*About this task*: Report how many lines below contain the word "occupied", giving the number and no other words.

*Exercise material*:
DFT results

Calculations on C7H12ClNO3S (P-1) with r²SCAN+rVV10 shifted to the HSE06 gap yield a long-wavelength index of refraction of 1.73, a clamped-ion dielectric permittivity ε(∞) of 3.01, a real part of the complex refractive index at 589 nm of 1.78, a double refraction at long wavelengths of 0.284, a birefringence at 589 nm of 0.328 and an Abbe number of 22.

With r²SCAN+rVV10, we obtain for C13H8BrN3O (P-1) an unsigned quadrupole coupling constant (QCC) of Br of 657 MHz and a highest ν_NQR(Br) of 329 MHz.

Calculations on Fe3Pd8 (C2/m) with r²SCAN yield a net magnetization of 0.90 T and a degree of spin polarisation at the Fermi energy of -50 %.

With r²SCAN, we obtain for YPd4Ag (F-43m) a reflectance at a wavelength of 450 nm of 58 %, a reflectance at a wavelength of 550 nm of 56 %, a reflectance at a wavelength of 633 nm of 57 % and a reflectance at a wavelength of 650 nm of 57 %.

Calculations on YNiRhIn (F-43m) with r²SCAN yield a magnetization M of 0.14 μB/atom.

With HSE, we obtain for rhombohedral Fr3Cu3Sb2 (R-3m, rhombohedral) a calculated direct band gap of 1.82 eV, a calculated electronic band gap Eg with SOC included of 1.81 eV and a calculated minimum direct band gap with spin-orbit coupling of 1.81 eV.

Calculations on Mo4Fe3 (P6/mmm) with r²SCAN yield an electron occupation of the 4d subshell per molybdenum atom of 5.3, an EF-referenced center of mass of the occupied Mo 4d partial DOS of -2.67 eV, an electron occupation of the 3d subshell per iron atom of 6.7 and an EF-referenced center of mass of the occupied Fe 3d partial DOS of -2.70 eV.

Calculations on HfZrCoCu (Amm2) with r²SCAN yield an average volume per atom of 16.7 Å³ per atom.

Calculations on cubic In3GaP4 (P-43m, cubic) with r²SCAN shifted to the HSE06 gap yield an α_direct at λ = 589 nm of 4.1 per μm and a maximum theoretical PV efficiency for a 0.5-micrometer-thick absorber (direct absorption only) of 28.6 %.

Calculations on hexagonal Sc3RhIn3Ge2 (P-62m, hexagonal) with r²SCAN yield a DOS at EF of 0.31 per eV per atom.

Calculations on PdSc6Se3S2 (C2/m) with r²SCAN yield an electron occupation of the 4d subshell per palladium atom of 9.2, an EF-referenced center of mass of the occupied Pd 4d partial DOS of -3.84 eV, an electron occupation of the 3d subshell per scandium atom of 1.9, an EF-referenced center of mass of the occupied Sc 3d partial DOS of -3.06 eV, an electron occupation of the 4p subshell per selenium atom of 4.8 and an EF-referenced center of mass of the occupied Se 4p partial DOS of -4.91 eV.

With r²SCAN, we obtain for tetragonal SrMg6Ag2 (P4/mmm, tetragonal) a color coordinate L* of 92, a CIELAB red-green coordinate a* of 0.00, a b* of -2 and a chroma C* of 2.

*Problem solution*: 2